# Required work:
Copy word for word the lines from the start of the records through the line that contains "Ba2MnN3 (P2), at", both included.
Input material section start
A fitted model's guesses (not simulated directly)

Pt (P63/mmc), dilute Fe solute by ML-r²SCAN+rVV10 -> solution energy relative to the elemental solute -1.28 eV
ordered Sc7Hf0.5Ti0.5(100) slab (Amm2) by ML-r2SCAN meta-GGA -> *NH3 adsorption energy ΔE from r2SCAN -1.29 eV
Hg0.125Zn0.5Mg0.375S0.6875Se0.3125/Hg0.5Zn0.25Cd0.25S0.1875Se0.8125 on InP(001) by ML-HSE06 + SOC (remark: this method failed a lab check) -> barrier height for holes going from Hg0.125Zn0.5Mg0.375S0.6875Se0.3125 to Hg0.5Zn0.25Cd0.25S0.1875Se0.8125 -0.58 eV
amorphous Al56Ti36Se8 oxide by ML-r²SCAN+rVV10 (remark: a learned potential made the glass) -> Young's modulus 133 GPa
Zn3BeTe4 (P-43m), Ni_Zn defect by ML-r²SCAN+rVV10 with HSE06 band edges (remark: further charges may be stable) -> E(+/0) - E_VBM 0.01 eV
I4/mmm La2BiO2(101) on Fm-3m CrN(100) by ML-r²SCAN+rVV10 with HSE06 band edges (remark: this method failed a lab check) -> barrier height Φ_Bn 0.44 eV
P (P-1), Ge on P's site by ML-HSE06 hybrid DFT (remark: further charges may be stable) -> E(+/0) - E_VBM 0.49 eV
Ba2MnN3 (P2), at 300 K by ML-r2SCAN meta-GGA -> monoisotopic lattice thermal conductivity 2.19 W/mK
junction between PbTiO3 and SrxPb1−xSnO3 (x = 0.5) grown on LaInO3(001) by an ML model of a dielectric-dependent hybrid + SOC (remark: this method failed a lab check) -> barrier height for holes going from PbTiO3 to Sr0.5Pb0.5SnO3 0.64 eV
Rb2CoMnS4 (P-4m2) by ML-HSE06 hybrid DFT -> predicted bandgap 0.92 eV
Fm-3m Al(100) on Fm-3m KH(100) by ML-r²SCAN+rVV10 with HSE06 band edges (remark: this method failed a lab check) -> barrier height Φ_Bn 2.37 eV
amorphous B18As5Se77 by ML-r²SCAN with HSE06's shift (remark: a learned potential made the glass; this method failed a lab check) -> predicted Tauc gap 1.71 eV
beryllium carbonate (BeCO3) (P4122) by ML-r²SCAN+U (remark: without LO-TO splitting) -> top zone-centre optical mode 1649 cm-1
SrMo2O5 (Cccm), (110) surface by ML-r2SCAN meta-GGA -> WF 3.46 eV
C12H14O6 (P21/c) by ML-r²SCAN+rVV10 -> hole effective mass m_p* 6.6 m_e
Be7SiN6 (P21) by ML-r2SCAN meta-GGA -> static ε_r 10.9
junction between Ba0.5Sr0.5Sn0.25Ti0.75O3 and Ba0.5Pb0.5Sn0.25Ti0.75O3 grown on BaSnO3(001) by an ML model of a dielectric-dependent hybrid + SOC (remark: this method failed a lab check) -> barrier height for electrons going from Ba0.5Sr0.5Sn0.25Ti0.75O3 to Ba0.5Pb0.5Sn0.25Ti0.75O3 -0.17 eV
Rh5Co4Si (P4/mmm) by ML-r2SCAN meta-GGA -> predicted bandgap 0.00 eV
non-crystalline Ti17B83 by ML-r2SCAN meta-GGA (remark: a learned potential made the glass) -> mass per unit volume 4.70 g cm⁻³
CdTe/ZnTe on MgSe0.1875Te0.8125(110) by ML-HSE06 + SOC (remark: this method failed a lab check) -> barrier height for holes going from CdTe to ZnTe 0.03 eV
Be3Co2Si2(021) slab (Cmcm) by ML-r2SCAN meta-GGA -> WF 4.47 eV
junction between β-AlxIn1−xGaO3 (x = 0.5) and β-(AlxGa1−x)2O3 (x = 0.75) grown on β-Ga2O3(−201) by an ML model of a dielectric-dependent hybrid + SOC (remark: this method failed a lab check) -> barrier height for electrons going from β-Al0.5In0.5GaO3 to β-Al1.5Ga0.5O3 1.11 eV
C15H13F3O5 (P-1) by ML-r²SCAN+rVV10 -> predicted bandgap 3.05 eV
LiFeTi2O6 (C2/c) by ML-HSE06 hybrid DFT -> predicted bandgap 3.86 eV
strontium orthotellurate (Sr3TeO6) (R-3) by ML-r2SCAN meta-GGA -> electron effective mass m* 0.50 m_e
La7Si8PIr3Ru15 (Cm) by ML-r2SCAN meta-GGA -> G 67 GPa
amorphous Hf51Ti32Zr17 oxide by ML-r²SCAN+rVV10 (remark: a learned potential made the glass) -> Young's modulus 139 GPa
junction between KxAg1−xNbO3 (x = 0.5) and Ca0.5Pb0.5Sn0.75Ge0.25O3 grown on GdScO3(001) by an ML model of a dielectric-dependent hybrid + SOC (remark: this method failed a lab check) -> barrier height for electrons going from K0.5Ag0.5NbO3 to Ca0.5Pb0.5Sn0.75Ge0.25O3 0.83 eV
MgRuAl5(001) slab (P4/mmm) by ML-r2SCAN meta-GGA -> WF 3.74 eV
TaVO5 (P21/c), Cl_O defect, under the most favorable growth conditions for the defect by ML-r²SCAN with HSE06 band edges (remark: further charges may be stable) -> formation energy with the Fermi level at midgap -0.10 eV
film of BaMg2Bi2(10-11) on SrO(100), coincidence cell 2 by ML-r²SCAN+rVV10 (remark: this method failed a lab check) -> interfacial work of separation 0.69 J/m^2
FeMg8(411) slab (I4/mmm) by ML-r2SCAN meta-GGA -> WF 3.63 eV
Input material section end
# Written response:
A fitted model's guesses (not simulated directly)

Pt (P63/mmc), dilute Fe solute by ML-r²SCAN+rVV10 -> solution energy relative to the elemental solute -1.28 eV
ordered Sc7Hf0.5Ti0.5(100) slab (Amm2) by ML-r2SCAN meta-GGA -> *NH3 adsorption energy ΔE from r2SCAN -1.29 eV
Hg0.125Zn0.5Mg0.375S0.6875Se0.3125/Hg0.5Zn0.25Cd0.25S0.1875Se0.8125 on InP(001) by ML-HSE06 + SOC (remark: this method failed a lab check) -> barrier height for holes going from Hg0.125Zn0.5Mg0.375S0.6875Se0.3125 to Hg0.5Zn0.25Cd0.25S0.1875Se0.8125 -0.58 eV
amorphous Al56Ti36Se8 oxide by ML-r²SCAN+rVV10 (remark: a learned potential made the glass) -> Young's modulus 133 GPa
Zn3BeTe4 (P-43m), Ni_Zn defect by ML-r²SCAN+rVV10 with HSE06 band edges (remark: further charges may be stable) -> E(+/0) - E_VBM 0.01 eV
I4/mmm La2BiO2(101) on Fm-3m CrN(100) by ML-r²SCAN+rVV10 with HSE06 band edges (remark: this method failed a lab check) -> barrier height Φ_Bn 0.44 eV
P (P-1), Ge on P's site by ML-HSE06 hybrid DFT (remark: further charges may be stable) -> E(+/0) - E_VBM 0.49 eV
Ba2MnN3 (P2), at 300 K by ML-r2SCAN meta-GGA -> monoisotopic lattice thermal conductivity 2.19 W/mK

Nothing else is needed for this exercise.